What you should do:
What is needed is every line of the data that includes the word "extra". Please copy each one.

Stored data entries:
= = = =
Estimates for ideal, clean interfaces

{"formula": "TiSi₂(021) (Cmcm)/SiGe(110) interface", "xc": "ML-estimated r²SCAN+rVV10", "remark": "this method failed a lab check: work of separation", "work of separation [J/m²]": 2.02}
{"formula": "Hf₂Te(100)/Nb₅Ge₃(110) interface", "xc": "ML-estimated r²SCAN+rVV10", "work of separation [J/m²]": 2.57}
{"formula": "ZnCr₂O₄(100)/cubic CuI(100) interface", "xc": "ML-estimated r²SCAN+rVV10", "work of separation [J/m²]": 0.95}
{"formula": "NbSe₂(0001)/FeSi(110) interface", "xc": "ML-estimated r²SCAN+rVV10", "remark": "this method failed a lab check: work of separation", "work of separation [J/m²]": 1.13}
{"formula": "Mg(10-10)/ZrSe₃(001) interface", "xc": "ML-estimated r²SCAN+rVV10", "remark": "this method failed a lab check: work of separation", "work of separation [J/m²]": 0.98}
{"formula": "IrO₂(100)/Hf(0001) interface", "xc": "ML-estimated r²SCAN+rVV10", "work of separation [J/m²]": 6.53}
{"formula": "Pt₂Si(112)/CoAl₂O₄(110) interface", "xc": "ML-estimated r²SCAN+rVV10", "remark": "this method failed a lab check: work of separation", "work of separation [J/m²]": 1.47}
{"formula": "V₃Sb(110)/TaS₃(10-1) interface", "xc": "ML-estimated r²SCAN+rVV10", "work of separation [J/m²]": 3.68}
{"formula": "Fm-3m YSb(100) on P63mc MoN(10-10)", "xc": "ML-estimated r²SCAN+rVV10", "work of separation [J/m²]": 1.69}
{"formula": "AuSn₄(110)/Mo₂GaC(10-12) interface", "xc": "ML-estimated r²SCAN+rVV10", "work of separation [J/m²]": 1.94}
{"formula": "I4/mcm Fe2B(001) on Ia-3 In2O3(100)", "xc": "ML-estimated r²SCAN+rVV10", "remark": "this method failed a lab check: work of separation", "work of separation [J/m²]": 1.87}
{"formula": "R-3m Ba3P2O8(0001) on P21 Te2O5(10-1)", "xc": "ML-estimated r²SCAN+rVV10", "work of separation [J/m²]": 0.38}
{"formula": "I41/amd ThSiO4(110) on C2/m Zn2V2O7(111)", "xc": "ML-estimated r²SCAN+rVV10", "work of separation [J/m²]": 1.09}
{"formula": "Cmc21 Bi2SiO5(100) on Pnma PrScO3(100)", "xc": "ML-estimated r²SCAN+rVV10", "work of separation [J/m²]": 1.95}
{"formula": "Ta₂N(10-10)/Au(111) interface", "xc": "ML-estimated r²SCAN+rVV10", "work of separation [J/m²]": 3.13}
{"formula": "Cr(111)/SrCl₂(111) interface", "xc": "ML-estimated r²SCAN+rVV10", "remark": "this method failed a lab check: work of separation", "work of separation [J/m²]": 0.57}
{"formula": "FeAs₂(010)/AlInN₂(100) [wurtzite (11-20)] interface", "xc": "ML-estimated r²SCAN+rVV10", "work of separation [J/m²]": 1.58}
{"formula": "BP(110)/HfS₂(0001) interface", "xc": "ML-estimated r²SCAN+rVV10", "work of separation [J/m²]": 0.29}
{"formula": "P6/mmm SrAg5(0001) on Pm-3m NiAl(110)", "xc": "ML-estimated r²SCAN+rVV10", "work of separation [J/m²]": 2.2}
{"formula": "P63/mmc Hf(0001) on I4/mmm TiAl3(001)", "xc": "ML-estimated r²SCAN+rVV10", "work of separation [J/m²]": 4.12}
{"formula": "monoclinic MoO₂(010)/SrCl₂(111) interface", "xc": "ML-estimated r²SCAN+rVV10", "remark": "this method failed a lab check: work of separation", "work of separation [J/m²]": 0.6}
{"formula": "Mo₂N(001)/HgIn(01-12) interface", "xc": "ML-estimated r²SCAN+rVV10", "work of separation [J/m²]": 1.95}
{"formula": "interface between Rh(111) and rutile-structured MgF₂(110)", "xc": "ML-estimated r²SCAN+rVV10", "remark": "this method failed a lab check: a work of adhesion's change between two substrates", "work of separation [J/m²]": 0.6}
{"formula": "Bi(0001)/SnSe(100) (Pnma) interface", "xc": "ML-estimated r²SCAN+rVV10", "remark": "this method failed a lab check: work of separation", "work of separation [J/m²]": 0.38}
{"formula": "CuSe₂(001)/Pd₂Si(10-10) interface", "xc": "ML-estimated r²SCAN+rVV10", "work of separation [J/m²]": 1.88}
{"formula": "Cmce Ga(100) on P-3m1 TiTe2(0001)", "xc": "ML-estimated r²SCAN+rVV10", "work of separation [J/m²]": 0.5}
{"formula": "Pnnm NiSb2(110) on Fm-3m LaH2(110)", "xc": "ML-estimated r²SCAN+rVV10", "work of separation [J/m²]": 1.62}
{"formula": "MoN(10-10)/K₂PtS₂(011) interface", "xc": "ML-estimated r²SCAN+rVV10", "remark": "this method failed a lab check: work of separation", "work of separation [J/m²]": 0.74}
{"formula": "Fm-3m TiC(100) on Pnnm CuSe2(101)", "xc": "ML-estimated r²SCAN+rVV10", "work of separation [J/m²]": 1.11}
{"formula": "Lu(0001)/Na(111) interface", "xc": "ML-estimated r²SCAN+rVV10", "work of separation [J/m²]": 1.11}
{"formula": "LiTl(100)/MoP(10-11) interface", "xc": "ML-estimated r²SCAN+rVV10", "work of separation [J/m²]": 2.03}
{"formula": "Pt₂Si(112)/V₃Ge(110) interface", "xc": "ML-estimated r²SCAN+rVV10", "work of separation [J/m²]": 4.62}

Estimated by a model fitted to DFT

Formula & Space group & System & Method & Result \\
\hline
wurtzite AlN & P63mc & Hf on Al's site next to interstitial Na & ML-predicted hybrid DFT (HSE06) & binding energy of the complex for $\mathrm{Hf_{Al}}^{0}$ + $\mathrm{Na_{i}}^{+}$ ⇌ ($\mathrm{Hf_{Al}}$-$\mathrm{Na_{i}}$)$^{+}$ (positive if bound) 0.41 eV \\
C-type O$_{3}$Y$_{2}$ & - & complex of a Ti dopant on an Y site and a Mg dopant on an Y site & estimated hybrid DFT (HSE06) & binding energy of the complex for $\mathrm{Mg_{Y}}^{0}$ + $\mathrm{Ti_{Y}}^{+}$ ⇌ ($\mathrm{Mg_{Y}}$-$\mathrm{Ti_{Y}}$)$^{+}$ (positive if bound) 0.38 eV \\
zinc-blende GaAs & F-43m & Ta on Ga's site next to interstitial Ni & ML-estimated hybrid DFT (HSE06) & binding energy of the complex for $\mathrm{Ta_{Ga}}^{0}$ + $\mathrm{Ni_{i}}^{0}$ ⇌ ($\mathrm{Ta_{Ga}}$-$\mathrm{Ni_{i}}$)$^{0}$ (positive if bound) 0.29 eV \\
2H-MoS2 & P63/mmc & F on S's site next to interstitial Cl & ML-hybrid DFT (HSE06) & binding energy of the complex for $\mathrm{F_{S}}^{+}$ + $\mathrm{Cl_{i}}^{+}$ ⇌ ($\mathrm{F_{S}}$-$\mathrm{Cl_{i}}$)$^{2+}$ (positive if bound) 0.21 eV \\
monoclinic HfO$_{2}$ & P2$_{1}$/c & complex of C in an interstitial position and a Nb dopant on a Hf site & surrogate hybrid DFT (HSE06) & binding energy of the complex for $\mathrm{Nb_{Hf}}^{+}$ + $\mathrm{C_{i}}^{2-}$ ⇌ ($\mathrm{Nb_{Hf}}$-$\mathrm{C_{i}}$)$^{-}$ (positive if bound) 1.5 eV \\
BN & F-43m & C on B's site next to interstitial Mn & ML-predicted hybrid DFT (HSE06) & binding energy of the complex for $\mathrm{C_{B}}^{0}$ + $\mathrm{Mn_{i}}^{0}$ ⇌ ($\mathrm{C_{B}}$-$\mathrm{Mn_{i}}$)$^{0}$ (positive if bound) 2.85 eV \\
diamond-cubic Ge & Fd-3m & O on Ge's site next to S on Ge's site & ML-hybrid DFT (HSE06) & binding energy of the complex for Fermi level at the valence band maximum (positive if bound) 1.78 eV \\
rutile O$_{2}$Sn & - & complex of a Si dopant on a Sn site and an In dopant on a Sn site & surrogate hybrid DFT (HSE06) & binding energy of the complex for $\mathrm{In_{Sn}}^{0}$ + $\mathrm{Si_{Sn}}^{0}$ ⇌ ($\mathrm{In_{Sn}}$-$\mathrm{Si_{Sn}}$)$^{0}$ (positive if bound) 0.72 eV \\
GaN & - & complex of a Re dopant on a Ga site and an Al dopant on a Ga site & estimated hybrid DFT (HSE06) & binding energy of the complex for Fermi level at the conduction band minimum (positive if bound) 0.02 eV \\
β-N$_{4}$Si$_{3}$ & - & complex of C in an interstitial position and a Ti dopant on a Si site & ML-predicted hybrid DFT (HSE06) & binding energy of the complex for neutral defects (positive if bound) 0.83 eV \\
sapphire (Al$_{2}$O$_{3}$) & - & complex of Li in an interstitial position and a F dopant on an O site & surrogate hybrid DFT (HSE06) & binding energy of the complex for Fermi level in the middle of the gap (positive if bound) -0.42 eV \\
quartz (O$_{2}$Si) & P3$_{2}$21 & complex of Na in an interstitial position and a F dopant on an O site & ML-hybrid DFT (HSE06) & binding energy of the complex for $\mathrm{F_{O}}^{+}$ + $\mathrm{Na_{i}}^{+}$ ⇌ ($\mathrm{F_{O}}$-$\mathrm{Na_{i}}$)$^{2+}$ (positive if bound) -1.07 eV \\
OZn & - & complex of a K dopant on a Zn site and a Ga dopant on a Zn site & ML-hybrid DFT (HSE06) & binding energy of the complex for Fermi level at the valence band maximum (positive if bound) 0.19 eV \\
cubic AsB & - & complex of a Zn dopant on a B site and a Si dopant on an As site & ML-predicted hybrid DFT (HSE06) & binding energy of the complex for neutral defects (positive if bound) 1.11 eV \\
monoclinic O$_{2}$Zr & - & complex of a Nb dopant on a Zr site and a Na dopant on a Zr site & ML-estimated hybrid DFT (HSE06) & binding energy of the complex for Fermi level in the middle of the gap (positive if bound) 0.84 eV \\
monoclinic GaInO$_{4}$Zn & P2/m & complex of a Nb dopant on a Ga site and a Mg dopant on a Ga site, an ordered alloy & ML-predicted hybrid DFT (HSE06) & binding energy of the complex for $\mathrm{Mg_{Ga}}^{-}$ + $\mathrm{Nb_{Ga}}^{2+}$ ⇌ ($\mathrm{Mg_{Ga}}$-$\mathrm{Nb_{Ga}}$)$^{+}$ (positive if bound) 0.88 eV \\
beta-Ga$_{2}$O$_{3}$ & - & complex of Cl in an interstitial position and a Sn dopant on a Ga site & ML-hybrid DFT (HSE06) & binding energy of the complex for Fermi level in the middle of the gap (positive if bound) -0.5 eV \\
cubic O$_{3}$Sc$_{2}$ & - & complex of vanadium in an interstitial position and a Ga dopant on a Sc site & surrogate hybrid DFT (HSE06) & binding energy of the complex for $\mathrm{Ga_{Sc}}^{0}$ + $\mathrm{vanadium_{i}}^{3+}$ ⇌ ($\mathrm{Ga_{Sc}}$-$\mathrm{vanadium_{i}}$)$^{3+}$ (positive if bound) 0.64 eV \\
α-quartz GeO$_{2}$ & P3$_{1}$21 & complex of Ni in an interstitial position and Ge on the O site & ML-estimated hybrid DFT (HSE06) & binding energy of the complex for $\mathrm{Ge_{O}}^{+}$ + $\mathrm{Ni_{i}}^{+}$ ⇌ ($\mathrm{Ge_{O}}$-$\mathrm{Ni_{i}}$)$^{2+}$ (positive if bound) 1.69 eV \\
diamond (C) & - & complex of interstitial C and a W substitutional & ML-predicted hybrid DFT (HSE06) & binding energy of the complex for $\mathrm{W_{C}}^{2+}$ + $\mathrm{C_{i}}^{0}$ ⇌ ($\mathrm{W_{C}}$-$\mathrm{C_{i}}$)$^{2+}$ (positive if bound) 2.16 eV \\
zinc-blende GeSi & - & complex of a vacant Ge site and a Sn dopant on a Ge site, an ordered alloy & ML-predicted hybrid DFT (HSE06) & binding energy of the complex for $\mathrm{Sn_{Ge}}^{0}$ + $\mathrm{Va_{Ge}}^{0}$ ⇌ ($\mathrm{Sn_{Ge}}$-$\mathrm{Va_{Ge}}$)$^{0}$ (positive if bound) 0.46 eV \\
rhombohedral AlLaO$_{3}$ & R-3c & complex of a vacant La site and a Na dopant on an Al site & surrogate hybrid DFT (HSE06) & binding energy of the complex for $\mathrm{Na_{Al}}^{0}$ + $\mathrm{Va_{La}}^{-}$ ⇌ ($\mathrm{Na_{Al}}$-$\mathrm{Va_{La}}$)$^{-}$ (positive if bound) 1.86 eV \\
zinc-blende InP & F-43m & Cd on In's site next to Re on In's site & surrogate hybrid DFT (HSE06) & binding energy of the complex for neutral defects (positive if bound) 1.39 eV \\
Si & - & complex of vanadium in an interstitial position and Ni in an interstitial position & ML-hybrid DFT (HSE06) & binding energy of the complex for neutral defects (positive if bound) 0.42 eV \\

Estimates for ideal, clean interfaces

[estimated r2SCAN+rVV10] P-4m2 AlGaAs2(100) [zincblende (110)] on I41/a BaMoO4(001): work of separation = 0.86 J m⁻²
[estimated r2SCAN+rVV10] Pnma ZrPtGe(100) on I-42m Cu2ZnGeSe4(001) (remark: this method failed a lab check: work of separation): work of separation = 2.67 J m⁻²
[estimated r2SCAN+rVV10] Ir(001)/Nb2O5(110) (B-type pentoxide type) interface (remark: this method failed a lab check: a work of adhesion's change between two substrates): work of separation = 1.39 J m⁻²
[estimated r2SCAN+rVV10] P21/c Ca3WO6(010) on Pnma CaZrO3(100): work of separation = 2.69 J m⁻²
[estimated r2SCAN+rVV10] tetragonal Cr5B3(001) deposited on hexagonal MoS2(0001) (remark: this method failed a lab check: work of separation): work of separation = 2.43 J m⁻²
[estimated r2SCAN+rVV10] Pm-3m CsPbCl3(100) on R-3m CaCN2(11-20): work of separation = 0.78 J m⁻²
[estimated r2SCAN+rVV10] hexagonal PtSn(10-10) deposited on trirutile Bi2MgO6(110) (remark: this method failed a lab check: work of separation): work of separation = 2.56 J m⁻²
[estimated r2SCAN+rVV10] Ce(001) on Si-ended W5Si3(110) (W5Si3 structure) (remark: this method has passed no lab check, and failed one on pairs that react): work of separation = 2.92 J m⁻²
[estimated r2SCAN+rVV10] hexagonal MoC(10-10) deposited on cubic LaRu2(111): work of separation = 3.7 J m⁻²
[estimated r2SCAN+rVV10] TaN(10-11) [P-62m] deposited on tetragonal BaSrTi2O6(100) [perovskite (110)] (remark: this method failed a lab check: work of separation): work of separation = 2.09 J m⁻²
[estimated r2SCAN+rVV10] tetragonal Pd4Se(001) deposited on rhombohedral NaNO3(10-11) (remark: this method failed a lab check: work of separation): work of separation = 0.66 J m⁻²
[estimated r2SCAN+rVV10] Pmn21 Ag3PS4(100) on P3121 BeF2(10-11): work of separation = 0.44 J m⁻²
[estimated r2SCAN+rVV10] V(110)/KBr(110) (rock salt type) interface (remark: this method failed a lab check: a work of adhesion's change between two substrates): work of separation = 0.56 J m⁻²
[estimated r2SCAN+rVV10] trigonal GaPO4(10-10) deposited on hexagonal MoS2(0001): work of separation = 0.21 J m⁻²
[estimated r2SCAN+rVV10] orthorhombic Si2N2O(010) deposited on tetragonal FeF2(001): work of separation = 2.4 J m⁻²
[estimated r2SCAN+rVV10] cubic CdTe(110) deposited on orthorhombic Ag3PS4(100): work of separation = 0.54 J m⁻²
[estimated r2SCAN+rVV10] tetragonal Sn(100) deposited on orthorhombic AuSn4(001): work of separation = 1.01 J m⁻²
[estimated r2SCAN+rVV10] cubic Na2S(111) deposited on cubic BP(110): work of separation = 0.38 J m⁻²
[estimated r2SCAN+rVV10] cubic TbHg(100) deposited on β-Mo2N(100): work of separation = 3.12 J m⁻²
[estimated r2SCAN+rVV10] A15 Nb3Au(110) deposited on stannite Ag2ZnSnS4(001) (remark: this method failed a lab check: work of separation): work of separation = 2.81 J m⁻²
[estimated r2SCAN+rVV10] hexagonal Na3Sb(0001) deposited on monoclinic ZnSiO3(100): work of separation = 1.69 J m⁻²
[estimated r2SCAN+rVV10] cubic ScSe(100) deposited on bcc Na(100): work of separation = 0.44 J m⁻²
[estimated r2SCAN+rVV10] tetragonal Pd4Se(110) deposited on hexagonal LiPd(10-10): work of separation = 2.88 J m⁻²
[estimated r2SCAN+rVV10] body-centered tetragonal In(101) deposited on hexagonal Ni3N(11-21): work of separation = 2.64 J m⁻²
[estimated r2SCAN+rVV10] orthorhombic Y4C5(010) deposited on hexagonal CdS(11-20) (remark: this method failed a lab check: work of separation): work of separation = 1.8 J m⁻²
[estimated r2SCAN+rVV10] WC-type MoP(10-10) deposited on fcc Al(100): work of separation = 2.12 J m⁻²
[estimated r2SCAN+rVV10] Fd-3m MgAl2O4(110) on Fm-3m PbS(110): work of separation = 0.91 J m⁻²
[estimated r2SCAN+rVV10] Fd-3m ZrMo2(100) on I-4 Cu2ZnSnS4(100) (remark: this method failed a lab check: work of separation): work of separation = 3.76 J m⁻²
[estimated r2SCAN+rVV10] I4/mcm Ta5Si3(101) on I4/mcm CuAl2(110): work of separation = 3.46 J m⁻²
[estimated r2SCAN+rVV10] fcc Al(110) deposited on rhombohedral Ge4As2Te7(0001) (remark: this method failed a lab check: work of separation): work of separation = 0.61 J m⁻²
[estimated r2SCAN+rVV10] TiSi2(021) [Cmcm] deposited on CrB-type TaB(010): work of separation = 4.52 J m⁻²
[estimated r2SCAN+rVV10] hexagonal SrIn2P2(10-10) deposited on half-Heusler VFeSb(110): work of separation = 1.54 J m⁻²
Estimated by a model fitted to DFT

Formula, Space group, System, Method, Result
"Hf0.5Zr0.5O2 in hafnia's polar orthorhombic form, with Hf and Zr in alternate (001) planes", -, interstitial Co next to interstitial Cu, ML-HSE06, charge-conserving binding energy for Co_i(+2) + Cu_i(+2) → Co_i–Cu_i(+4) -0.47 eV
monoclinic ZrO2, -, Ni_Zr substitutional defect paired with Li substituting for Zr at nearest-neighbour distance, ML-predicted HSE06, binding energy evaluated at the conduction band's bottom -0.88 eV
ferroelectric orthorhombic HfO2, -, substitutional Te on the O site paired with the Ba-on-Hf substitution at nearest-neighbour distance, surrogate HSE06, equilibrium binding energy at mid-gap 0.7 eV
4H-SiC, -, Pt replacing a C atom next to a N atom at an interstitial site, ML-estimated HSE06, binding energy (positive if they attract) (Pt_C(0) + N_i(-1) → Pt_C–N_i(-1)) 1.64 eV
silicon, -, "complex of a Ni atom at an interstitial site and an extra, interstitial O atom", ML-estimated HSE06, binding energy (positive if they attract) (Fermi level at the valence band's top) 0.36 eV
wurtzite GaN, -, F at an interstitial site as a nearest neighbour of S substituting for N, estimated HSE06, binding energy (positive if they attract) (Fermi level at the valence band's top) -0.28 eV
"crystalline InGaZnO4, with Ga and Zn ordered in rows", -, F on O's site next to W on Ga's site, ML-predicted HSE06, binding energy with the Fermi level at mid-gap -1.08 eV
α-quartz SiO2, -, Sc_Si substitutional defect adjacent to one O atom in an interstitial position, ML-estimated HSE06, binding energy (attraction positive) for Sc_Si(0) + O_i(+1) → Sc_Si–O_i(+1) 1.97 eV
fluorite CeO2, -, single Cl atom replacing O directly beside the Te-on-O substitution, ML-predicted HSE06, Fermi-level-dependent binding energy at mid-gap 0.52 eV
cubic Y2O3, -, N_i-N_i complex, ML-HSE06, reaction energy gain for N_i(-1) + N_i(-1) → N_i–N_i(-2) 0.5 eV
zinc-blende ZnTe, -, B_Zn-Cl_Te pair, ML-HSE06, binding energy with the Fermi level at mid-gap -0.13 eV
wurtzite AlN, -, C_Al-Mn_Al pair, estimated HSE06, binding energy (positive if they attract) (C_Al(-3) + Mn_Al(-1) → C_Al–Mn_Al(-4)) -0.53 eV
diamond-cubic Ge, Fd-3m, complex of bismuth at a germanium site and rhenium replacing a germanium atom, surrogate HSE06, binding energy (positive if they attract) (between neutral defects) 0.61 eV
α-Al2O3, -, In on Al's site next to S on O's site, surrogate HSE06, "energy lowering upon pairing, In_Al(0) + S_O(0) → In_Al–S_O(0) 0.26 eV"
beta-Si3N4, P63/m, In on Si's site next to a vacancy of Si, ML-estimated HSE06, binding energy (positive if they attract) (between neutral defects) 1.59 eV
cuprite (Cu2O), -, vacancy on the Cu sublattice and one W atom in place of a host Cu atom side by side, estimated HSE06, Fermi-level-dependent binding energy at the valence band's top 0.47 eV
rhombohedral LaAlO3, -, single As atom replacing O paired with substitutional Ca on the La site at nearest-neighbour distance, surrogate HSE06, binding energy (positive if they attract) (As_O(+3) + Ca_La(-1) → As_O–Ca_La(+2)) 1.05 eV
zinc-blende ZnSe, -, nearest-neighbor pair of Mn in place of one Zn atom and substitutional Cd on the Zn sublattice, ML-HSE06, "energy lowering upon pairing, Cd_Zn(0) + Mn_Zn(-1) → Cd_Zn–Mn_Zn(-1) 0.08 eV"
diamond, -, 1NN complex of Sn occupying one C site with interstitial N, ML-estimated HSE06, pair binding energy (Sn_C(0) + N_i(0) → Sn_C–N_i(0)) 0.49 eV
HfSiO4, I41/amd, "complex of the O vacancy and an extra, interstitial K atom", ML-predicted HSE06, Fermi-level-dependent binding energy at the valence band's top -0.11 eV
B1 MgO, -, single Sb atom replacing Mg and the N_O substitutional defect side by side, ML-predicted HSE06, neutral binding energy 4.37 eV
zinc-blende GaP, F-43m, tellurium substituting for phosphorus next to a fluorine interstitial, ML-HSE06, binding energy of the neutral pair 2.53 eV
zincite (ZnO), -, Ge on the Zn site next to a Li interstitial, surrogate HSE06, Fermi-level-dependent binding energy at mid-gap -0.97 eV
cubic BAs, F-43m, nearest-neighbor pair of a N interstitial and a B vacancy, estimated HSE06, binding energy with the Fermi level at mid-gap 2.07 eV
= = = =
Exercise response:
silicon, -, "complex of a Ni atom at an interstitial site and an extra, interstitial O atom", ML-estimated HSE06, binding energy (positive if they attract) (Fermi level at the valence band's top) 0.36 eV
HfSiO4, I41/amd, "complex of the O vacancy and an extra, interstitial K atom", ML-predicted HSE06, Fermi-level-dependent binding energy at the valence band's top -0.11 eV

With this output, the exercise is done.